» WHAT TO PRODUCE
Search the data for the string "gaseous" and gather each line it is in.

Items from a dataset
the surface reaction CH3OH_ads → CH3O_ads + H_ads on Rh(111) with 6.0 × 10¹⁴ cm⁻² of preadsorbed Cl (1.01 nm² cell) was studied in harmonic transition-state theory on rev-vdW-DF2 (remark: this method missed its lab check on clean surfaces' barriers), where its log10 of the forward rate constant in s⁻¹ (200 °C) equals 3.9, its log10 of the forward rate constant in s⁻¹ (300 °C) equals 5.5, its log10 of the forward rate constant in s⁻¹ (400 °C) equals 6.6, its log10 of the backward rate constant in s⁻¹ (300 °C, per site at unit coverages) equals 9.1 and its log10 of the reaction probability per collision from the gas (300 °C, if the layer doesn't block it) equals -5.1.

Within r²SCAN-D4/SMD//B3LYP-D4, the aqueous cleavage of the Si-Si bond of SiH3-SiH3 (a cluster model of silicon) by water (3 further explicit waters, in pure water, direct path with no adduct) (remark: this method missed its lab check; in ωB97M-V/SMD it lies below a neighboring minimum, so is no barrier from that side) is found to have a Gibbs energy of the second transition state relative to the separated reactants (2 H transfers, 25 °C) of 94.7 kJ/mol.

First-principles data

Crystal; System; Functional; Remark; Result
gaseous Sn(SMe)3; name: tris(methanethiolato)tin; ωB97M-V//ωB97X-D3(BJ); not checked against measurements; adiabatic electron affinity 2.92 eV
gaseous In(OH); name: hydroxoindium; PBE0-D3(BJ)//ωB97X-D3(BJ); "not checked against measurements; more diffuse functions might bind the anion more"; "adiabatic electron affinity 0.15 eV; anion vertical detachment energy 0.21 eV"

Computed values

Task: estimate the r2SCAN+D3(BJ) result for CuAgBr<sub>2</sub> (space group P-4m2, tetragonal) (remark: doubtful: it includes the strain energy of another functional's geometry).
Answer: mixing enthalpy with respect to F-43m CuBr and F-43m AgBr 4.955 meV atom⁻¹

DFT results

1. HfNb2Fe9 in R-3m, substitutional vanadium impurity at the niobium site, 1 out of 6: optPBE-vdW (remark: doubtful) average DOS within approximately ±0.4 eV of the Fermi level 1.248 states/eV per atom, spin polarization P close to the Fermi level -11.08 %, net spin magnetisation per cell 27.28 Bohr magnetons, maximum site-projected spin moment 1.499 Bohr magnetons
2. TaPt14Cu in P4/mmm, substitutional aluminum impurity at the platinum site (site 5 of 5), 7.14% Al doping: r2SCAN meta-GGA average DOS within approximately ±0.4 eV of the Fermi level 0.777 states/eV per atom
3. Ta4NbC4 in I4/m: r²SCAN+rVV10 average DOS within approximately ±0.4 eV of the Fermi level 0.327 states/eV per atom
4. D022 niobium trialuminide: SCAN average DOS within approximately ±0.4 eV of the Fermi level 0.159 states/eV per atom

DFT results

According to DFT (r2SCAN), the cubic SnPd₆Sc(110) surface [Fm3̄m, no. 225] has a γ_surf of 1.64 J m-2.
At the DFT (r2SCAN) level, the tetragonal InNi₂Ti₂(100) surface [P4₂/mnm, no. 136] (no spin) shows a γ_surf of 2.11 J m-2.
According to DFT (r2SCAN), the hexagonal Zn₃Zr(101̄0) surface [P6₃/mmc, no. 194] has a γ_surf of 1.31 J m-2.
At the DFT (r2SCAN) level, the monoclinic Sc₈YLa₇O₂₄(121̄) surface [Cm, no. 8] shows a γ_surf of 1.28 J m-2.
According to DFT (r2SCAN), the hexagonal MnHfGe(112̄0) surface [P6̄2m, no. 189] has a γ_surf of 2.08 J m-2.
At the DFT (r2SCAN) level, the rhombohedral Ga₄Co₅Mn(011̄2) surface [R3̄m, no. 166] shows a γ_surf of 2.29 J m-2.
According to DFT (r2SCAN), the (011) surface of Tl3BSe3 [P21/m] has a γ_surf of 0.12 J m-2.
At the DFT (r2SCAN) level, the tetragonal Pt₄CsGe₄(100) surface [I4/m, no. 87] shows a γ_surf of 0.67 J m-2.
At the DFT (r2SCAN) level, the antiperovskite ZnNi₃C(111) surface (no spin) shows a γ_surf of 2.02 J m-2.
According to DFT (r2SCAN), the wurtz-stannite CdLi₂GeS₄(230) surface has a γ_surf of 0.34 J m-2.
According to DFT-PBEsol, the (111) surface of Ni2TiSn [Fm-3m] (no spin) has a γ_surf of 1.87 J m-2.
According to DFT (r2SCAN), the rhombohedral GdBaO₂(112̄6) surface [R3̄m, no. 166] has a γ_surf of 0.56 J m-2.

» TASK OUTPUT
gaseous Sn(SMe)3; name: tris(methanethiolato)tin; ωB97M-V//ωB97X-D3(BJ); not checked against measurements; adiabatic electron affinity 2.92 eV
gaseous In(OH); name: hydroxoindium; PBE0-D3(BJ)//ωB97X-D3(BJ); "not checked against measurements; more diffuse functions might bind the anion more"; "adiabatic electron affinity 0.15 eV; anion vertical detachment energy 0.21 eV"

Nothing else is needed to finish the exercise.